_Task_
For the data that follows, state how many lines hold the string "compound", giving the number by itself.

_Data shown_
Simulation summary

compound  theory  electrons per atom (filled shells, Ni 3d)  band centre from the Fermi level (filled shells, Ni 3d) [eV]  electrons per atom (filled shells, Si 3p)  band centre from the Fermi level (filled shells, Si 3p) [eV]
orthorhombic dinickel silicide  r2SCAN meta-GGA  8.9  -2.56  3.1  -5.16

According to PBEsol, CaF2-type nickel disilicide (+2% equibiaxial strain in (001), other strain components zero) has a mean nearest-neighbor separation of 2.369 Å, a min. Si–1NN distance of 2.369 Å and a first-shell Si bond distance (max.) of 2.369 Å. At the PBEsol level, MoP [P-6m2] (-1.5% biaxial strain in the (0001) plane, other dimensions held) shows a mean nearest-neighbor separation of 2.418 Å, a min. Mo–1NN distance of 2.418 Å and a first-shell Mo bond distance (max.) of 2.418 Å. At the r2SCAN level, TiGeSi₂O₈ [Immm, #71] (+2% equibiaxial strain in (100), other strain components zero) shows a mean nearest-neighbor separation of 1.833 Å, a min. O–1NN distance of 1.798 Å and a first-shell O bond distance (max.) of 2.009 Å. At the PBEsol level, GeVCSn [P3m1, #156] (fixed GeTaCSn cell) shows a mean nearest-neighbor separation of 2.150 Å and an average distance from the V site to its first coordination shell of 1.910 Å.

compound  space group  theory  remark  B0 [GPa]
Ag3In2  P-3m1, #164  MACE-MPA-0 (machine-learned potential)  -  57
CdIn2O4  P-42m  hybrid DFT (HSE06)  -  76
Al7P4Sb3  R3, #146  DFT (PBEsol)  -  70
KMgBiI6  P312, #149  MACE-MPA-0 (machine-learned potential)  -  9
FePd2Ni6  C2/m, #12  PET-OMat-S (machine-learned potential)  -  165
V2NbCu3  P4/mmm, #123  SevenNet-0 (machine-learned potential)  -  140
Ga5AlSb3As3  P3m1, #156  DFT (PBEsol)  -  58
Sc5OsPd4  P4/mmm, #123  hybrid DFT (HSE06)  -  126
VCu3  P6_3/mmc, #194  hybrid DFT (HSE06)  not the ground state  114
Mg4Cu2S5O  C2/m  SevenNet-0 (machine-learned potential)  -  61
Ni6InO8  Fm-3m, #225  MACE-MPA-0 (machine-learned potential)  -  86
NbB12  Fm-3m, #225  PET-OMat-S (machine-learned potential)  -  234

_Your response_
2